How to complete this task: What is wanted is an exact copy of all the entries.

Source material:
Crystal & Case & Method & Remark & Result \\
\hline
unsupported (110) nanosheet comprising 6 cationic layers of t-ZrO$_2$ (P42/nmc) & reference cell for hkl: 3.6 × 3.6 × 5.2 Å, O → NH substitutions per face: 1 per 26 Å² & r²SCAN+rVV10 & not checked against measurements; it may have no barrier to the lower form; only metastable & effective coordination number in cation layer 1 (counted from the surface, mean of both faces) 5.1; effective coordination number in cation layer 2 (counted from the surface, mean of both faces) 6.5; effective coordination number in cation layer 3 (counted from the surface, mean of both faces) 6.5 \\
freestanding (111)-oriented HfO$_2$ thin film 5 cation layers thick, cut from the ferroelectric orthorhombic Pca2_1 phase & polar axis c, in-plane lattice relaxed, with areas as cut, with 1 × (OH⁻ added on the positive face and H⁺ added on the negative face) per 45 Å² cell & r²SCAN+rVV10 & not checked against measurements & effective coordination number in cation layer 1 (counted from the polarization's positive face) 6.2; effective coordination number in cation layer 2 (counted from the polarization's positive face) 6.8; effective coordination number in cation layer 3 (counted from the polarization's positive face) 6.8; effective coordination number in cation layer 4 (counted from the polarization's positive face) 6.8; effective coordination number in cation layer 5 (counted from the polarization's positive face) 5.9 \\
a free-standing (101) film of 4 cation layers cut from polar orthorhombic (Pca21) Hf0.5Zr0.5O2 & polar axis c, Hf and Zr in alternate planes, bare & r²SCAN+rVV10 & not checked against measurements & effective coordination number in cation layer 1 (counted from the polarization's positive face) 5.2; effective coordination number in cation layer 2 (counted from the polarization's positive face) 6.6; effective coordination number in cation layer 3 (counted from the polarization's positive face) 6.3; effective coordination number in cation layer 4 (counted from the polarization's positive face) 4.8 \\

Solution for this task:
Crystal & Case & Method & Remark & Result \\
\hline
unsupported (110) nanosheet comprising 6 cationic layers of t-ZrO$_2$ (P42/nmc) & reference cell for hkl: 3.6 × 3.6 × 5.2 Å, O → NH substitutions per face: 1 per 26 Å² & r²SCAN+rVV10 & not checked against measurements; it may have no barrier to the lower form; only metastable & effective coordination number in cation layer 1 (counted from the surface, mean of both faces) 5.1; effective coordination number in cation layer 2 (counted from the surface, mean of both faces) 6.5; effective coordination number in cation layer 3 (counted from the surface, mean of both faces) 6.5 \\
freestanding (111)-oriented HfO$_2$ thin film 5 cation layers thick, cut from the ferroelectric orthorhombic Pca2_1 phase & polar axis c, in-plane lattice relaxed, with areas as cut, with 1 × (OH⁻ added on the positive face and H⁺ added on the negative face) per 45 Å² cell & r²SCAN+rVV10 & not checked against measurements & effective coordination number in cation layer 1 (counted from the polarization's positive face) 6.2; effective coordination number in cation layer 2 (counted from the polarization's positive face) 6.8; effective coordination number in cation layer 3 (counted from the polarization's positive face) 6.8; effective coordination number in cation layer 4 (counted from the polarization's positive face) 6.8; effective coordination number in cation layer 5 (counted from the polarization's positive face) 5.9 \\
a free-standing (101) film of 4 cation layers cut from polar orthorhombic (Pca21) Hf0.5Zr0.5O2 & polar axis c, Hf and Zr in alternate planes, bare & r²SCAN+rVV10 & not checked against measurements & effective coordination number in cation layer 1 (counted from the polarization's positive face) 5.2; effective coordination number in cation layer 2 (counted from the polarization's positive face) 6.6; effective coordination number in cation layer 3 (counted from the polarization's positive face) 6.3; effective coordination number in cation layer 4 (counted from the polarization's positive face) 4.8 \\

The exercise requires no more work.